Prompt – Starting at the line that contains "Pt3Te4(0001) [R-3m] deposited", set down each line exactly until the records end, keeping both ends and adding nothing.

Provided records –
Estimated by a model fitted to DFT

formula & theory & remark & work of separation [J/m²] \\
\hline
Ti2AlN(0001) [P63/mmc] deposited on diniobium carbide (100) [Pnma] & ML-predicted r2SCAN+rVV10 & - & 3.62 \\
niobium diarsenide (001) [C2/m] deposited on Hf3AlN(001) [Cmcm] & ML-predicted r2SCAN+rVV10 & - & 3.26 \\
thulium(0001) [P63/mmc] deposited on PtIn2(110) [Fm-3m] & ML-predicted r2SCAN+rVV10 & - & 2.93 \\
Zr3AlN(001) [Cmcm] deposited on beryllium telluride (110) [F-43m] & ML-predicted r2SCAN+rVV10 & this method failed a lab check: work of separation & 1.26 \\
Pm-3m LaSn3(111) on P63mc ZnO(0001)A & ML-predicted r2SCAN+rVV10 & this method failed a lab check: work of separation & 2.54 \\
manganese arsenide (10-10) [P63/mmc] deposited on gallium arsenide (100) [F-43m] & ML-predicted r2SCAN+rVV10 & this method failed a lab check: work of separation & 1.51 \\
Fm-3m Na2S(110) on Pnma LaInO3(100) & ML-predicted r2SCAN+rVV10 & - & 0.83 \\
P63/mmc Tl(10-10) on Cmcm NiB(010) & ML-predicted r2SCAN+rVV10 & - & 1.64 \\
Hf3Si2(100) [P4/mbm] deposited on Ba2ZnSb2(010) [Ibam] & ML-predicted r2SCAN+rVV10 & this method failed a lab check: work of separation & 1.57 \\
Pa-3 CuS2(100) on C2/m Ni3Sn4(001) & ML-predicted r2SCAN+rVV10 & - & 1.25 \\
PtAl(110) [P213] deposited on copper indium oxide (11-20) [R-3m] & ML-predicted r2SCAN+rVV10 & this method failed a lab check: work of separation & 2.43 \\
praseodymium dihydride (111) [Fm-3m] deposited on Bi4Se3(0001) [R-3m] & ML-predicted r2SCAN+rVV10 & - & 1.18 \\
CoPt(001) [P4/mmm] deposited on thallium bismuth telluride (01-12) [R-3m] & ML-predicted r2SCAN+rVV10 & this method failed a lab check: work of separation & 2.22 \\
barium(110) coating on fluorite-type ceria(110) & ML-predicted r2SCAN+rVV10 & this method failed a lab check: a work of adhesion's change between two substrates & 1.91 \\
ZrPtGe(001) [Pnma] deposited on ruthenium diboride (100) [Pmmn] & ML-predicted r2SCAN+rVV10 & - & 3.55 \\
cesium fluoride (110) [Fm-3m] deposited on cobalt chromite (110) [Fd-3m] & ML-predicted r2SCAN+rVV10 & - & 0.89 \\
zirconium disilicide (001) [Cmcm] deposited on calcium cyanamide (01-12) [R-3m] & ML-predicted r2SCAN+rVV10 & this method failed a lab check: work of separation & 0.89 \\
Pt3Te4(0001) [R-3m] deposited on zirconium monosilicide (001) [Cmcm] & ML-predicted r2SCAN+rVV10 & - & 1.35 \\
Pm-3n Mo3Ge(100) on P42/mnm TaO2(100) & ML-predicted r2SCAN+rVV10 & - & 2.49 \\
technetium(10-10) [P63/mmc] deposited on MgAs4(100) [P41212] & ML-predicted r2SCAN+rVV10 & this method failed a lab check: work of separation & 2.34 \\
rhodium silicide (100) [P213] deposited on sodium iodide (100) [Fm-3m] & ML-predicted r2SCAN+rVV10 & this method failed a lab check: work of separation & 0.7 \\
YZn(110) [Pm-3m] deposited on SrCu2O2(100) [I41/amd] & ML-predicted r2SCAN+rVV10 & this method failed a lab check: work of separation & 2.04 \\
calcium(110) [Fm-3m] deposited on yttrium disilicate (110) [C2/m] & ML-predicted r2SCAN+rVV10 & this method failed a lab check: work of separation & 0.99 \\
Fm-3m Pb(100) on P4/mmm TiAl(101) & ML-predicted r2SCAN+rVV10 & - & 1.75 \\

Response area –
Pt3Te4(0001) [R-3m] deposited on zirconium monosilicide (001) [Cmcm] & ML-predicted r2SCAN+rVV10 & - & 1.35 \\
Pm-3n Mo3Ge(100) on P42/mnm TaO2(100) & ML-predicted r2SCAN+rVV10 & - & 2.49 \\
technetium(10-10) [P63/mmc] deposited on MgAs4(100) [P41212] & ML-predicted r2SCAN+rVV10 & this method failed a lab check: work of separation & 2.34 \\
rhodium silicide (100) [P213] deposited on sodium iodide (100) [Fm-3m] & ML-predicted r2SCAN+rVV10 & this method failed a lab check: work of separation & 0.7 \\
YZn(110) [Pm-3m] deposited on SrCu2O2(100) [I41/amd] & ML-predicted r2SCAN+rVV10 & this method failed a lab check: work of separation & 2.04 \\
calcium(110) [Fm-3m] deposited on yttrium disilicate (110) [C2/m] & ML-predicted r2SCAN+rVV10 & this method failed a lab check: work of separation & 0.99 \\
Fm-3m Pb(100) on P4/mmm TiAl(101) & ML-predicted r2SCAN+rVV10 & - & 1.75 \\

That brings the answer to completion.